Problem statement: For the entries below, the result should be an exact transcription of the lines from the one with "monoclinic Ti-Mn-Ir compound" up to and including the one with "orthorhombic Zr<sub>3</sub>TaSi<sub>2</sub> (zirconium", and only those.

Source data:
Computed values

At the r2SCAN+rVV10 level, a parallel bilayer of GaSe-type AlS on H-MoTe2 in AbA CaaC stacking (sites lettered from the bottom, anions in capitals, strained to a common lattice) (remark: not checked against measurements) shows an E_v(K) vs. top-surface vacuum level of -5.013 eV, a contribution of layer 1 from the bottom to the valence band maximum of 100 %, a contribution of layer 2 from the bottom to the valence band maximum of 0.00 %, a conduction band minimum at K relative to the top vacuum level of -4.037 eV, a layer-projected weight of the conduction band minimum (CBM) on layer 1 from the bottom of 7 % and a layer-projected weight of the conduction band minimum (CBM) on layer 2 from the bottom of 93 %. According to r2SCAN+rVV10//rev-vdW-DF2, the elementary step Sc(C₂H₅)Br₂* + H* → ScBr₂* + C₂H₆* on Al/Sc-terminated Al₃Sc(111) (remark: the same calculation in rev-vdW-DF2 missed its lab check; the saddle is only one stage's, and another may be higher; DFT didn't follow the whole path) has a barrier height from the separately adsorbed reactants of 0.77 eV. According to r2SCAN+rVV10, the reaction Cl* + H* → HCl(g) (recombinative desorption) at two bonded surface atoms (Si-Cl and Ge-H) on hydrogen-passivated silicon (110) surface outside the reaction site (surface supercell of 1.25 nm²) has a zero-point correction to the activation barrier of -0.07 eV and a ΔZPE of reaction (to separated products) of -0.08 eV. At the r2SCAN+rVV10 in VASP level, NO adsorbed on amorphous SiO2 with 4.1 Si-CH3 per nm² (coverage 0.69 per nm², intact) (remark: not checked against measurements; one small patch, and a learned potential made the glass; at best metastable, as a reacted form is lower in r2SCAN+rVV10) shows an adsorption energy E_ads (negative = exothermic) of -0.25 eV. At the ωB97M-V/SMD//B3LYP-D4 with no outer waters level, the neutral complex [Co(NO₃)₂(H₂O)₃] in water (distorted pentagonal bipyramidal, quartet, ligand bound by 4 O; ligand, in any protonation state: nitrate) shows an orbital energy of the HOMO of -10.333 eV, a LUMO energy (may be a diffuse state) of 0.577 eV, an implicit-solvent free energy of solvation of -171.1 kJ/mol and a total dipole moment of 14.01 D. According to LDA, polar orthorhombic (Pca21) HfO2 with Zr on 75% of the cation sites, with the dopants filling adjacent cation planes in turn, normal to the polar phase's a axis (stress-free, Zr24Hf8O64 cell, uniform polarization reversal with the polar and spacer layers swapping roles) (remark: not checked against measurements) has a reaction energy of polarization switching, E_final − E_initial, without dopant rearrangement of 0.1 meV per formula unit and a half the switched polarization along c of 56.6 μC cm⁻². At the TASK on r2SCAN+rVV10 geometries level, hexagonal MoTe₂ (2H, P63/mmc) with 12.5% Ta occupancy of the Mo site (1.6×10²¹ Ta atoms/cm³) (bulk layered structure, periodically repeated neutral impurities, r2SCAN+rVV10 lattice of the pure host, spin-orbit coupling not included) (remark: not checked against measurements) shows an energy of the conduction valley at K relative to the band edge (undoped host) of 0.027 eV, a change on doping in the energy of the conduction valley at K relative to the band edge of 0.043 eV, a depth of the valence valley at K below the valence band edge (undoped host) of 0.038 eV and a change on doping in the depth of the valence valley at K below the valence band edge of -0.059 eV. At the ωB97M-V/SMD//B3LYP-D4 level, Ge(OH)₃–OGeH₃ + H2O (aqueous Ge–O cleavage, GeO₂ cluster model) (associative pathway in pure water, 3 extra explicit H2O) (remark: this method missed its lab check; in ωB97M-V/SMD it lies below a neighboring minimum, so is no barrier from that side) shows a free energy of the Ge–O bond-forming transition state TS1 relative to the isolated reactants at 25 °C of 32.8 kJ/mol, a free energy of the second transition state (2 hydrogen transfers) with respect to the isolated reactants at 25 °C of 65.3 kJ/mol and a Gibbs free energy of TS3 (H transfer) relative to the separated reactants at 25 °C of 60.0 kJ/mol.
--
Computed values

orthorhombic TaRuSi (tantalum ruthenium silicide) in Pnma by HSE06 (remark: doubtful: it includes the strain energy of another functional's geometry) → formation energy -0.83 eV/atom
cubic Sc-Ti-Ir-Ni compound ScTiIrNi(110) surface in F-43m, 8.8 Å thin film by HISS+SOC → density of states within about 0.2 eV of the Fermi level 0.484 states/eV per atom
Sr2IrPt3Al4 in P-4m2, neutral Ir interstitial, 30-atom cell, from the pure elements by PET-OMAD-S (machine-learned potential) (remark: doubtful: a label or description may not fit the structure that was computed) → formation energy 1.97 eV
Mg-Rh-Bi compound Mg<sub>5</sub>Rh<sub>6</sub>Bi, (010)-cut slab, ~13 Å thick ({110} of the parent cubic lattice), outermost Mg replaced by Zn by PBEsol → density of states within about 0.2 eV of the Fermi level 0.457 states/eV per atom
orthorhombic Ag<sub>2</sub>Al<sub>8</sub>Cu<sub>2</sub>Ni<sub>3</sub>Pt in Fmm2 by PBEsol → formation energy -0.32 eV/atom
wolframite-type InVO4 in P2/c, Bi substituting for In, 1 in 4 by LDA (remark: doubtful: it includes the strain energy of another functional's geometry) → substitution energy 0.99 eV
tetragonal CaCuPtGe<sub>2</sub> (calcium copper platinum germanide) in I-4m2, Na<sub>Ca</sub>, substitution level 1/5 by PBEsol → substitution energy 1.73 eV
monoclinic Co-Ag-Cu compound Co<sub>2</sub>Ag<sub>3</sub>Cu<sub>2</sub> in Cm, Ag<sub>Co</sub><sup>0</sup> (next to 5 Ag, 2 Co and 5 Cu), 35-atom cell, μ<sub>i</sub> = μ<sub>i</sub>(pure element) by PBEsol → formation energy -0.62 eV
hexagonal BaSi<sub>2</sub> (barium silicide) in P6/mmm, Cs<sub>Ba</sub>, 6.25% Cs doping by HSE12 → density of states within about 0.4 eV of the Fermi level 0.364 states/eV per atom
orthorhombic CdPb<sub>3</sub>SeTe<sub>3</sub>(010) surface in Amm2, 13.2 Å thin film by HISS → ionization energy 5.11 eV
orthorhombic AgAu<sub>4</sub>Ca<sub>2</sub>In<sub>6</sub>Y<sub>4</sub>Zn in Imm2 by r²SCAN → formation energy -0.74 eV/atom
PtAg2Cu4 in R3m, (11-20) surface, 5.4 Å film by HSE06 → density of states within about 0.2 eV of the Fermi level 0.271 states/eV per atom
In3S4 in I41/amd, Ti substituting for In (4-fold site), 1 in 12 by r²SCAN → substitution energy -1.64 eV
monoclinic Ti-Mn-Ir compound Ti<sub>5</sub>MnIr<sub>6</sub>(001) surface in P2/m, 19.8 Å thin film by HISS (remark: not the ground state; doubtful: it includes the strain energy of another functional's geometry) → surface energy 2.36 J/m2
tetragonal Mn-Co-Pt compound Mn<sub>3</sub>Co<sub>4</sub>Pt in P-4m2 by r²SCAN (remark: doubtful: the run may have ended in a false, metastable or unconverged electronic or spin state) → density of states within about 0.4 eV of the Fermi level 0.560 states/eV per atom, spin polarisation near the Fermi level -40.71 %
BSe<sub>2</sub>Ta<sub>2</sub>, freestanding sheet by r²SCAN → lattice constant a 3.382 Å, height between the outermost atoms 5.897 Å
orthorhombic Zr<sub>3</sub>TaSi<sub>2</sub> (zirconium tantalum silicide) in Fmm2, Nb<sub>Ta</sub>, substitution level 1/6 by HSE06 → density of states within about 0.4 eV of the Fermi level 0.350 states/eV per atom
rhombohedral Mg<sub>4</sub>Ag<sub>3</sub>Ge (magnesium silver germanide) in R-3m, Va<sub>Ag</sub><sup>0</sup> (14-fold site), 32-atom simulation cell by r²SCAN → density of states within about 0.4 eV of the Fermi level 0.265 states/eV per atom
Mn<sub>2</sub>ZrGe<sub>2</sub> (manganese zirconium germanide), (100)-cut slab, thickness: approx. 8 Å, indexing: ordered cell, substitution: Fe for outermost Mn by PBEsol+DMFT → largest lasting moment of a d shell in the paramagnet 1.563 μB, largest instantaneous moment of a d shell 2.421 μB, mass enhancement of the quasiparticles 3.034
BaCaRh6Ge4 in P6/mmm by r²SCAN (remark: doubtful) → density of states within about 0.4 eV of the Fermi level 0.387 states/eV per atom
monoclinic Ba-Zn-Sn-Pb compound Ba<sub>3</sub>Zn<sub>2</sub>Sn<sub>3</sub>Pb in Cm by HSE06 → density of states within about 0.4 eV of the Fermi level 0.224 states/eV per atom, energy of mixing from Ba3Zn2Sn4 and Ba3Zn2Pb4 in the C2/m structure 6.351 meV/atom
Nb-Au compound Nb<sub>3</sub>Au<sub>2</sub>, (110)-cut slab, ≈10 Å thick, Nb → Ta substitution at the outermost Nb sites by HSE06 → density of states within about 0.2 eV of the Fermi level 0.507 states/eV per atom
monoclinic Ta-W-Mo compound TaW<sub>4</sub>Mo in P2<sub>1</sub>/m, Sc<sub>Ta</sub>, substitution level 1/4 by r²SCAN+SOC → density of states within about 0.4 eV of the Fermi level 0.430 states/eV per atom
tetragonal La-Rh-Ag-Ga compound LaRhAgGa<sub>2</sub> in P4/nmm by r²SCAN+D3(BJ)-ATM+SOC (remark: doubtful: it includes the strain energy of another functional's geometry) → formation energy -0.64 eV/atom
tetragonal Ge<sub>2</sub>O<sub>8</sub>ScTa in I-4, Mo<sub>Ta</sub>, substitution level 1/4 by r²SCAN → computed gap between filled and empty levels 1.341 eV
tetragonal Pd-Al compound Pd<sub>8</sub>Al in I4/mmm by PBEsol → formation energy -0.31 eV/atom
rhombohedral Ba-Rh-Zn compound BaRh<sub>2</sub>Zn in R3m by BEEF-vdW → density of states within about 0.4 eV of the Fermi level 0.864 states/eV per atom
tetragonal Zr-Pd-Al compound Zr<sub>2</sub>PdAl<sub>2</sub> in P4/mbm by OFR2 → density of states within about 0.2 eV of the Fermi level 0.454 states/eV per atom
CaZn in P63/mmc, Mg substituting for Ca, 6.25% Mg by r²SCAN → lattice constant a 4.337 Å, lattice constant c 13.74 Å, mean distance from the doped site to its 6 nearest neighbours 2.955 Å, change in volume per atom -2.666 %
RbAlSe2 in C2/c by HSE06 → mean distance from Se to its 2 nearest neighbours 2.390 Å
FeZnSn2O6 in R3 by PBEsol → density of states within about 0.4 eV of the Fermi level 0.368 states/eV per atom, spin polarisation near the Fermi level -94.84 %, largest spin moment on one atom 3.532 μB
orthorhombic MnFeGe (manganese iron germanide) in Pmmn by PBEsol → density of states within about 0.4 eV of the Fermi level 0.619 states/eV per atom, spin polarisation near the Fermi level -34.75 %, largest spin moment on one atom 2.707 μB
--
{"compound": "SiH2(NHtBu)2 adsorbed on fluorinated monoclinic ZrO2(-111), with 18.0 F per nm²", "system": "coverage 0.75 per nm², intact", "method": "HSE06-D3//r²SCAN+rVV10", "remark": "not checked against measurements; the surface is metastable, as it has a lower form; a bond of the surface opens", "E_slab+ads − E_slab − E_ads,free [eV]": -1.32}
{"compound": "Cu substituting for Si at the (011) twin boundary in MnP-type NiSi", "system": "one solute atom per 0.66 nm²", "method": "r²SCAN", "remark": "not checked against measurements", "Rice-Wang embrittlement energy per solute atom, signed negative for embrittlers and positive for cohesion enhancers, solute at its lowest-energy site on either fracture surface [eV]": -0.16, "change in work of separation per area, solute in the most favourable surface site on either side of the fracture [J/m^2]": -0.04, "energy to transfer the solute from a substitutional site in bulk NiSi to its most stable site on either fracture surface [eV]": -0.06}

Answer space:
monoclinic Ti-Mn-Ir compound Ti<sub>5</sub>MnIr<sub>6</sub>(001) surface in P2/m, 19.8 Å thin film by HISS (remark: not the ground state; doubtful: it includes the strain energy of another functional's geometry) → surface energy 2.36 J/m2
tetragonal Mn-Co-Pt compound Mn<sub>3</sub>Co<sub>4</sub>Pt in P-4m2 by r²SCAN (remark: doubtful: the run may have ended in a false, metastable or unconverged electronic or spin state) → density of states within about 0.4 eV of the Fermi level 0.560 states/eV per atom, spin polarisation near the Fermi level -40.71 %
BSe<sub>2</sub>Ta<sub>2</sub>, freestanding sheet by r²SCAN → lattice constant a 3.382 Å, height between the outermost atoms 5.897 Å
orthorhombic Zr<sub>3</sub>TaSi<sub>2</sub> (zirconium tantalum silicide) in Fmm2, Nb<sub>Ta</sub>, substitution level 1/6 by HSE06 → density of states within about 0.4 eV of the Fermi level 0.350 states/eV per atom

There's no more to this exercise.